* **Description of the task**: Find how many lines in the material below hold the word "plane". Reply with that figure alone.

* **Data for analysis**:
First-principles data

We ran DFT-r2SCAN on ordered Cd₀.₂Zn₀.₈O (R3m) ((0001) plane strained biaxially by +2%) (remark: without LO-TO splitting) and found that its maximum zone-center phonon frequency (no LO-TO splitting) is 567 cm-1.
When ordered Sr₀.₈Ca₀.₂S (I4/mmm) is calculated with DFT-r2SCAN (remark: without LO-TO splitting), the maximum zone-center phonon frequency (no LO-TO splitting) is 294 cm-1.
When Zn₂SnGeP₄ (I-4) (+3.6% shear deformation between [100] and [001]) is calculated with DFT-r2SCAN (remark: without LO-TO splitting), the maximum zone-center phonon frequency (no LO-TO splitting) is 375 cm-1.
We ran DFT-r2SCAN on 2-MnP₄ ((010) plane strained biaxially by +2%) (remark: without LO-TO splitting) and found that its maximum zone-center phonon frequency (no LO-TO splitting) is 503 cm-1.
When HfMoC (Fmmm) is calculated with DFT-HSE06 (remark: without LO-TO splitting), the maximum zone-center phonon frequency (no LO-TO splitting) is 562 cm-1.
When LuCuOS (Cmme) is calculated with SevenNet-0 (machine-learned potential) (remark: without LO-TO splitting), the maximum zone-center phonon frequency (no LO-TO splitting) is 574 cm-1.
When ZrTiSnS₆ (P3m1) (-2% [11-20] uniaxial strain) is calculated with r2SCAN+D3(BJ) (remark: without LO-TO splitting), the maximum zone-center phonon frequency (no LO-TO splitting) is 381 cm-1.
We ran r2SCAN+D3(BJ) on HfTiSe2Te2 (P-3m1) (+1% uniaxial strain along [11-20]) (remark: without LO-TO splitting) and found that its maximum zone-center phonon frequency (no LO-TO splitting) is 272 cm-1.
When Mg₂CdZn₂O₅ (Imm2) is calculated with DFT-PBEsol (remark: without LO-TO splitting), the maximum zone-center phonon frequency (no LO-TO splitting) is 610 cm-1.
We ran r2SCAN+rVV10 on 2H-VTe₂ (P6₃/mmc) (remark: without LO-TO splitting) and found that its maximum zone-center phonon frequency (no LO-TO splitting) is 290 cm-1.
When LiRuF6 (P312) (+2.4% biaxial strain in the (0001) plane, other dimensions held) is calculated with DFT-HSE06 (remark: without LO-TO splitting), the maximum zone-center phonon frequency (no LO-TO splitting) is 669 cm-1.
When ordered GeS₀.₅Se₀.₅ (I4₁/amd) is calculated with optB88-vdW (remark: without LO-TO splitting), the maximum zone-center phonon frequency (no LO-TO splitting) is 175 cm-1.
When Cu₂HgBrCl₂I (P1) ((001) plane strained biaxially by +0.8%) is calculated with GFN1-xTB (tight binding) (remark: without LO-TO splitting), the maximum zone-center phonon frequency (no LO-TO splitting) is 242 cm-1.
When YSbO4 (Cmmm) is calculated with DFT (LDA) (remark: without LO-TO splitting), the maximum zone-center phonon frequency (no LO-TO splitting) is 753 cm-1.
When LaCo₄Al₃ (R-3m) (in the LaPt₄Al₃ lattice) is calculated with DFT-r2SCAN (remark: without LO-TO splitting), the maximum zone-center phonon frequency (no LO-TO splitting) is 380 cm-1.
When BaCaOSe (P63mc) (on the lattice of BaCaOS) is calculated with LC-ωPBE (remark: without LO-TO splitting), the maximum zone-center phonon frequency (no LO-TO splitting) is 585 cm-1.
We ran BEEF-vdW on Hf2SiC (P63/mmc) (on the lattice of Hf2SiN) (remark: without LO-TO splitting) and found that its maximum zone-center phonon frequency (no LO-TO splitting) is 606 cm-1.
When Ta5Ge (Cmmm) (on the lattice of Ta5Sn) is calculated with DFT-PBEsol (remark: without LO-TO splitting), the maximum zone-center phonon frequency (no LO-TO splitting) is 178 cm-1.
When KLiO (Cmce) is calculated with DFT-PBEsol (remark: without LO-TO splitting), the maximum zone-center phonon frequency (no LO-TO splitting) is 673 cm-1.
We ran HSE12 on cubic antiperovskite Ni₃CuN (remark: without LO-TO splitting) and found that its maximum zone-center phonon frequency (no LO-TO splitting) is 330 cm-1.
When WC-type ZrS (P-6m2) is calculated with PET-MAD-S 1.6 (machine-learned potential) (remark: without LO-TO splitting), the maximum zone-center phonon frequency (no LO-TO splitting) is 323 cm-1.
When alpha-SnSe (Pnma) is calculated with r2SCAN+rVV10 (remark: without LO-TO splitting), the maximum zone-center phonon frequency (no LO-TO splitting) is 194 cm-1.
We ran DFT-PBEsol on La₂Cu₂GeSi (P4mm) (remark: without LO-TO splitting) and found that its maximum zone-center phonon frequency (no LO-TO splitting) is 264 cm-1.
We ran MACE-MPA-0 (machine-learned potential) on La₂Zn₂I (P-6m2) (remark: without LO-TO splitting) and found that its maximum zone-center phonon frequency (no LO-TO splitting) is 161 cm-1.
We ran DFT-r2SCAN on KLi₂AsS₄ (I-42m) (remark: without LO-TO splitting) and found that its maximum zone-center phonon frequency (no LO-TO splitting) is 412 cm-1.
We ran DFT-HSE06 on TlMgScCl₆ (P312) (remark: without LO-TO splitting) and found that its maximum zone-center phonon frequency (no LO-TO splitting) is 333 cm-1.
When ZrTi₂B₆ (R-3m) is calculated with DFT-PBEsol (remark: without LO-TO splitting), the maximum zone-center phonon frequency (no LO-TO splitting) is 889 cm-1.
We ran DFT-PBEsol on Li₂TlAlSe₄ (I-4) (remark: without LO-TO splitting) and found that its maximum zone-center phonon frequency (no LO-TO splitting) is 365 cm-1.
We ran PET-OMat-S (machine-learned potential) on NbCu (P2/m) (remark: without LO-TO splitting) and found that its maximum zone-center phonon frequency (no LO-TO splitting) is 242 cm-1.
We ran DFT-HSE06 on Ca₃Cd (Pm-3m) (remark: without LO-TO splitting) and found that its maximum zone-center phonon frequency (no LO-TO splitting) is 204 cm-1.
When ZrTa₂Nb₂ (C2/m) is calculated with DFT-HSE06 (remark: without LO-TO splitting), the maximum zone-center phonon frequency (no LO-TO splitting) is 158 cm-1.
When La3YO (Pm-3m) (at 0.5 GPa) is calculated with DFT-HSE06 (remark: without LO-TO splitting), the maximum zone-center phonon frequency (no LO-TO splitting) is 268 cm-1.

* **Result**: 4